*WHAT TO WORK ON*
Repeat the entire listing exactly as written.

*RECORDED DATA*
....

Task: estimate the DFT-PBEsol result for Heusler ZrAu2In.
Answer: softest optical mode frequency at q = 0 (negative if unstable) 85.20 cm⁻¹, λ_ep 0.525 and electron MFP at 300 K 5.806 nm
* amorphous Si<sub>3</sub>N<sub>4</sub> substrate covered with NH<sub>2</sub> at 4.3 per nm² and NH at 4.3 per nm², etch step (*N)2SiF2 + HF(g) → (*N)SiF3 + *NH (HF breaking the Si-N back bond, with a neighbouring group of the surface as the proton's relay; once the site has reacted with 1 HF), 1.16 nm² slab cell, reaction at the Si with starting bonds of 1.59 and 1.60 Å to F and 1.72 and 1.73 Å to N, of which the 1.73 Å one is cleaved: r2SCAN+rVV10 (remark: its edge-sharing tetrahedra may be unusually reactive; one patch of a glass that a learned potential made; one site of one small amorphous model; the surface is metastable, as it has a lower form) change in outward dipole moment per cell from the initial surface to the adsorbed products 0.03 e Å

....

*RESPONSE*
Task: estimate the DFT-PBEsol result for Heusler ZrAu2In.
Answer: softest optical mode frequency at q = 0 (negative if unstable) 85.20 cm⁻¹, λ_ep 0.525 and electron MFP at 300 K 5.806 nm
* amorphous Si<sub>3</sub>N<sub>4</sub> substrate covered with NH<sub>2</sub> at 4.3 per nm² and NH at 4.3 per nm², etch step (*N)2SiF2 + HF(g) → (*N)SiF3 + *NH (HF breaking the Si-N back bond, with a neighbouring group of the surface as the proton's relay; once the site has reacted with 1 HF), 1.16 nm² slab cell, reaction at the Si with starting bonds of 1.59 and 1.60 Å to F and 1.72 and 1.73 Å to N, of which the 1.73 Å one is cleaved: r2SCAN+rVV10 (remark: its edge-sharing tetrahedra may be unusually reactive; one patch of a glass that a learned potential made; one site of one small amorphous model; the surface is metastable, as it has a lower form) change in outward dipole moment per cell from the initial surface to the adsorbed products 0.03 e Å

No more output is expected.